> _Exercise_
Write out the data in full, exactly as shown.

> _Data provided_
--- START ---

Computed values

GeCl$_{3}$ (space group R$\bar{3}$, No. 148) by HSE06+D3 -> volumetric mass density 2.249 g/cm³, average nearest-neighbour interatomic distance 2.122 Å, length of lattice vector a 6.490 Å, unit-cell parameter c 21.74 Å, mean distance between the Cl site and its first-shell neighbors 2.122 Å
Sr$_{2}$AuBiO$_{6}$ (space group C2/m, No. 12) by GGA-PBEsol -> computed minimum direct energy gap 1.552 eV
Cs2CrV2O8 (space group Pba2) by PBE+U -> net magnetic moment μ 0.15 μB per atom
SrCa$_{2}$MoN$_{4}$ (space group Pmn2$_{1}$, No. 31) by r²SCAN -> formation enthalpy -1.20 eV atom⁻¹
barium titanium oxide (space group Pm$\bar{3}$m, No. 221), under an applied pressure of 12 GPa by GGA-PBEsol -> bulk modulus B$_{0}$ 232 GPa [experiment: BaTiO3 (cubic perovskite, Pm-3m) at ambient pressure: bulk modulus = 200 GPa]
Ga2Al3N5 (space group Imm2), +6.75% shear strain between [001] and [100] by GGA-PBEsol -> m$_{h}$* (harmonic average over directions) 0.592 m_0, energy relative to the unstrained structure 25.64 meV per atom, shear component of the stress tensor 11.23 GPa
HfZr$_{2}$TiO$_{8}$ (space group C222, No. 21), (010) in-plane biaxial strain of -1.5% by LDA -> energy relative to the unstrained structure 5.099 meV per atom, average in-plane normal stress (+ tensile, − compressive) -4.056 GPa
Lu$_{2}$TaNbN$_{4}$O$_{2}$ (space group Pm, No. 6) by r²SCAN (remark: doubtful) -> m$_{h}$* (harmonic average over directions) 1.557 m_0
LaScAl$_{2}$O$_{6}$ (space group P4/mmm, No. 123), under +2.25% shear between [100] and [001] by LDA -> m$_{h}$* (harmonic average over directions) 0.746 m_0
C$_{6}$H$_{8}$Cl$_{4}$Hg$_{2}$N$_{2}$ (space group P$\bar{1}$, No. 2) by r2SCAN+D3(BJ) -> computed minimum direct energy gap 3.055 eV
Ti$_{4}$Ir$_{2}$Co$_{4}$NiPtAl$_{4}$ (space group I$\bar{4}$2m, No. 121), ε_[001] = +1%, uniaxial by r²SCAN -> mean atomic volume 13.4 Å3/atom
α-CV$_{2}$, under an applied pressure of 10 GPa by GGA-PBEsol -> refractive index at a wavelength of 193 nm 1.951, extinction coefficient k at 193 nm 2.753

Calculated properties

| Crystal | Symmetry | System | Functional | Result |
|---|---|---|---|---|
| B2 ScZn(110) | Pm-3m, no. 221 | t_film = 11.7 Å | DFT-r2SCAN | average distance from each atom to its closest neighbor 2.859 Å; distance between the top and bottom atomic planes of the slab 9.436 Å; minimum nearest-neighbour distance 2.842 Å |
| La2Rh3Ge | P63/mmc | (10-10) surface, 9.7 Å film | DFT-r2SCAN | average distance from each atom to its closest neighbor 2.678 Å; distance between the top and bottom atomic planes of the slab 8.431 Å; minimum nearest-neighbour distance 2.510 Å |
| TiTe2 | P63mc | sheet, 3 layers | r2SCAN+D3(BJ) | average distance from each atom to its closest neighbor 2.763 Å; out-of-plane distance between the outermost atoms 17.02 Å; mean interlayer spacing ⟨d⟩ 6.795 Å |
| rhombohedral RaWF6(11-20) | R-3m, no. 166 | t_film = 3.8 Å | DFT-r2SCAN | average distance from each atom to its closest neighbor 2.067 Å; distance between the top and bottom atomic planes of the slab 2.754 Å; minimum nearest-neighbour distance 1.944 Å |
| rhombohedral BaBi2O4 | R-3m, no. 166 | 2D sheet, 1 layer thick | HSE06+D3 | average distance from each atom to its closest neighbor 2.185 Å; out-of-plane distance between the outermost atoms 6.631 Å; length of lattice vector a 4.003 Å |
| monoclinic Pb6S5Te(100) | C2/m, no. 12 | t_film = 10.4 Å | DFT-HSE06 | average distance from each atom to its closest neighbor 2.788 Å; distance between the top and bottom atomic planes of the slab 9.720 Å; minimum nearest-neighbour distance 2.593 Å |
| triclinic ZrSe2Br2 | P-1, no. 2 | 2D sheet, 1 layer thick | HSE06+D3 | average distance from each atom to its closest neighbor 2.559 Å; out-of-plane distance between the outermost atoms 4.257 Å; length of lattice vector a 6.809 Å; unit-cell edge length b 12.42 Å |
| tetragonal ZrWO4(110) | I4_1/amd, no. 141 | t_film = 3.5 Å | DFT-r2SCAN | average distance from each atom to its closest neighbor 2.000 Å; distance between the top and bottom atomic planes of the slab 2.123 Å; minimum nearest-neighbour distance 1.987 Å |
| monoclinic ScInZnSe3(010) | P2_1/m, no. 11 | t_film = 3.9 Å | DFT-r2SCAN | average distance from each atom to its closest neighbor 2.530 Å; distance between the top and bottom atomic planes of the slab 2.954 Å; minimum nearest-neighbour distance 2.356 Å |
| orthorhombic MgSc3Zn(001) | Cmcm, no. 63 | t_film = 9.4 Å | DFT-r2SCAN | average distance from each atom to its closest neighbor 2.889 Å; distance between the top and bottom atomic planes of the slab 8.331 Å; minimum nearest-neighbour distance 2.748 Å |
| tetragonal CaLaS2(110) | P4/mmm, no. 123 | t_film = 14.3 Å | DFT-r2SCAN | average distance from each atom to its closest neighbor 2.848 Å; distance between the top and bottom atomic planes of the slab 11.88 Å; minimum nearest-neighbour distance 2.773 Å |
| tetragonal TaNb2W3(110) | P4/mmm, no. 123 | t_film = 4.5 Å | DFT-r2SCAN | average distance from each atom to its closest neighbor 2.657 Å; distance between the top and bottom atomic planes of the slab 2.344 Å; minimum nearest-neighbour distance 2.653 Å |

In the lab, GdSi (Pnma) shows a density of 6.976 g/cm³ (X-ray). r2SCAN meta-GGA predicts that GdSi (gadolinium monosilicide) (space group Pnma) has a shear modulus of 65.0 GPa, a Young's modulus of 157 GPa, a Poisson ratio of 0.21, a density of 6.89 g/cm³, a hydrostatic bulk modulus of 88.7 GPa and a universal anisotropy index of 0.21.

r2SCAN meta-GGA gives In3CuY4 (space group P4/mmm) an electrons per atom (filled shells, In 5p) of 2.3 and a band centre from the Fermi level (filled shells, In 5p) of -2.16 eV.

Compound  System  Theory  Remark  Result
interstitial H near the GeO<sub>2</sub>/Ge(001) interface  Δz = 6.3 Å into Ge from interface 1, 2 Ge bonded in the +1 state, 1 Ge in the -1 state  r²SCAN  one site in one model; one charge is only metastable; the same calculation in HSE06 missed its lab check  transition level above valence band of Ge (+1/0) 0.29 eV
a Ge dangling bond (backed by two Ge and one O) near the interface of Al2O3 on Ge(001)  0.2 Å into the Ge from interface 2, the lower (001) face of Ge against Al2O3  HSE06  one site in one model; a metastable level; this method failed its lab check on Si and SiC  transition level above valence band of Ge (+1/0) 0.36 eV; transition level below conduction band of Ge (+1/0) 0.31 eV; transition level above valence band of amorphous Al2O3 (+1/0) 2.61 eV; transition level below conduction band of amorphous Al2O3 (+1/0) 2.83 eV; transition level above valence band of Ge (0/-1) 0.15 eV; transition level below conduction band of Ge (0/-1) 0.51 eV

--- END ---

> _Result for this task_
Computed values

GeCl$_{3}$ (space group R$\bar{3}$, No. 148) by HSE06+D3 -> volumetric mass density 2.249 g/cm³, average nearest-neighbour interatomic distance 2.122 Å, length of lattice vector a 6.490 Å, unit-cell parameter c 21.74 Å, mean distance between the Cl site and its first-shell neighbors 2.122 Å
Sr$_{2}$AuBiO$_{6}$ (space group C2/m, No. 12) by GGA-PBEsol -> computed minimum direct energy gap 1.552 eV
Cs2CrV2O8 (space group Pba2) by PBE+U -> net magnetic moment μ 0.15 μB per atom
SrCa$_{2}$MoN$_{4}$ (space group Pmn2$_{1}$, No. 31) by r²SCAN -> formation enthalpy -1.20 eV atom⁻¹
barium titanium oxide (space group Pm$\bar{3}$m, No. 221), under an applied pressure of 12 GPa by GGA-PBEsol -> bulk modulus B$_{0}$ 232 GPa [experiment: BaTiO3 (cubic perovskite, Pm-3m) at ambient pressure: bulk modulus = 200 GPa]
Ga2Al3N5 (space group Imm2), +6.75% shear strain between [001] and [100] by GGA-PBEsol -> m$_{h}$* (harmonic average over directions) 0.592 m_0, energy relative to the unstrained structure 25.64 meV per atom, shear component of the stress tensor 11.23 GPa
HfZr$_{2}$TiO$_{8}$ (space group C222, No. 21), (010) in-plane biaxial strain of -1.5% by LDA -> energy relative to the unstrained structure 5.099 meV per atom, average in-plane normal stress (+ tensile, − compressive) -4.056 GPa
Lu$_{2}$TaNbN$_{4}$O$_{2}$ (space group Pm, No. 6) by r²SCAN (remark: doubtful) -> m$_{h}$* (harmonic average over directions) 1.557 m_0
LaScAl$_{2}$O$_{6}$ (space group P4/mmm, No. 123), under +2.25% shear between [100] and [001] by LDA -> m$_{h}$* (harmonic average over directions) 0.746 m_0
C$_{6}$H$_{8}$Cl$_{4}$Hg$_{2}$N$_{2}$ (space group P$\bar{1}$, No. 2) by r2SCAN+D3(BJ) -> computed minimum direct energy gap 3.055 eV
Ti$_{4}$Ir$_{2}$Co$_{4}$NiPtAl$_{4}$ (space group I$\bar{4}$2m, No. 121), ε_[001] = +1%, uniaxial by r²SCAN -> mean atomic volume 13.4 Å3/atom
α-CV$_{2}$, under an applied pressure of 10 GPa by GGA-PBEsol -> refractive index at a wavelength of 193 nm 1.951, extinction coefficient k at 193 nm 2.753

Calculated properties

| Crystal | Symmetry | System | Functional | Result |
|---|---|---|---|---|
| B2 ScZn(110) | Pm-3m, no. 221 | t_film = 11.7 Å | DFT-r2SCAN | average distance from each atom to its closest neighbor 2.859 Å; distance between the top and bottom atomic planes of the slab 9.436 Å; minimum nearest-neighbour distance 2.842 Å |
| La2Rh3Ge | P63/mmc | (10-10) surface, 9.7 Å film | DFT-r2SCAN | average distance from each atom to its closest neighbor 2.678 Å; distance between the top and bottom atomic planes of the slab 8.431 Å; minimum nearest-neighbour distance 2.510 Å |
| TiTe2 | P63mc | sheet, 3 layers | r2SCAN+D3(BJ) | average distance from each atom to its closest neighbor 2.763 Å; out-of-plane distance between the outermost atoms 17.02 Å; mean interlayer spacing ⟨d⟩ 6.795 Å |
| rhombohedral RaWF6(11-20) | R-3m, no. 166 | t_film = 3.8 Å | DFT-r2SCAN | average distance from each atom to its closest neighbor 2.067 Å; distance between the top and bottom atomic planes of the slab 2.754 Å; minimum nearest-neighbour distance 1.944 Å |
| rhombohedral BaBi2O4 | R-3m, no. 166 | 2D sheet, 1 layer thick | HSE06+D3 | average distance from each atom to its closest neighbor 2.185 Å; out-of-plane distance between the outermost atoms 6.631 Å; length of lattice vector a 4.003 Å |
| monoclinic Pb6S5Te(100) | C2/m, no. 12 | t_film = 10.4 Å | DFT-HSE06 | average distance from each atom to its closest neighbor 2.788 Å; distance between the top and bottom atomic planes of the slab 9.720 Å; minimum nearest-neighbour distance 2.593 Å |
| triclinic ZrSe2Br2 | P-1, no. 2 | 2D sheet, 1 layer thick | HSE06+D3 | average distance from each atom to its closest neighbor 2.559 Å; out-of-plane distance between the outermost atoms 4.257 Å; length of lattice vector a 6.809 Å; unit-cell edge length b 12.42 Å |
| tetragonal ZrWO4(110) | I4_1/amd, no. 141 | t_film = 3.5 Å | DFT-r2SCAN | average distance from each atom to its closest neighbor 2.000 Å; distance between the top and bottom atomic planes of the slab 2.123 Å; minimum nearest-neighbour distance 1.987 Å |
| monoclinic ScInZnSe3(010) | P2_1/m, no. 11 | t_film = 3.9 Å | DFT-r2SCAN | average distance from each atom to its closest neighbor 2.530 Å; distance between the top and bottom atomic planes of the slab 2.954 Å; minimum nearest-neighbour distance 2.356 Å |
| orthorhombic MgSc3Zn(001) | Cmcm, no. 63 | t_film = 9.4 Å | DFT-r2SCAN | average distance from each atom to its closest neighbor 2.889 Å; distance between the top and bottom atomic planes of the slab 8.331 Å; minimum nearest-neighbour distance 2.748 Å |
| tetragonal CaLaS2(110) | P4/mmm, no. 123 | t_film = 14.3 Å | DFT-r2SCAN | average distance from each atom to its closest neighbor 2.848 Å; distance between the top and bottom atomic planes of the slab 11.88 Å; minimum nearest-neighbour distance 2.773 Å |
| tetragonal TaNb2W3(110) | P4/mmm, no. 123 | t_film = 4.5 Å | DFT-r2SCAN | average distance from each atom to its closest neighbor 2.657 Å; distance between the top and bottom atomic planes of the slab 2.344 Å; minimum nearest-neighbour distance 2.653 Å |

In the lab, GdSi (Pnma) shows a density of 6.976 g/cm³ (X-ray). r2SCAN meta-GGA predicts that GdSi (gadolinium monosilicide) (space group Pnma) has a shear modulus of 65.0 GPa, a Young's modulus of 157 GPa, a Poisson ratio of 0.21, a density of 6.89 g/cm³, a hydrostatic bulk modulus of 88.7 GPa and a universal anisotropy index of 0.21.

r2SCAN meta-GGA gives In3CuY4 (space group P4/mmm) an electrons per atom (filled shells, In 5p) of 2.3 and a band centre from the Fermi level (filled shells, In 5p) of -2.16 eV.

Compound  System  Theory  Remark  Result
interstitial H near the GeO<sub>2</sub>/Ge(001) interface  Δz = 6.3 Å into Ge from interface 1, 2 Ge bonded in the +1 state, 1 Ge in the -1 state  r²SCAN  one site in one model; one charge is only metastable; the same calculation in HSE06 missed its lab check  transition level above valence band of Ge (+1/0) 0.29 eV
a Ge dangling bond (backed by two Ge and one O) near the interface of Al2O3 on Ge(001)  0.2 Å into the Ge from interface 2, the lower (001) face of Ge against Al2O3  HSE06  one site in one model; a metastable level; this method failed its lab check on Si and SiC  transition level above valence band of Ge (+1/0) 0.36 eV; transition level below conduction band of Ge (+1/0) 0.31 eV; transition level above valence band of amorphous Al2O3 (+1/0) 2.61 eV; transition level below conduction band of amorphous Al2O3 (+1/0) 2.83 eV; transition level above valence band of Ge (0/-1) 0.15 eV; transition level below conduction band of Ge (0/-1) 0.51 eV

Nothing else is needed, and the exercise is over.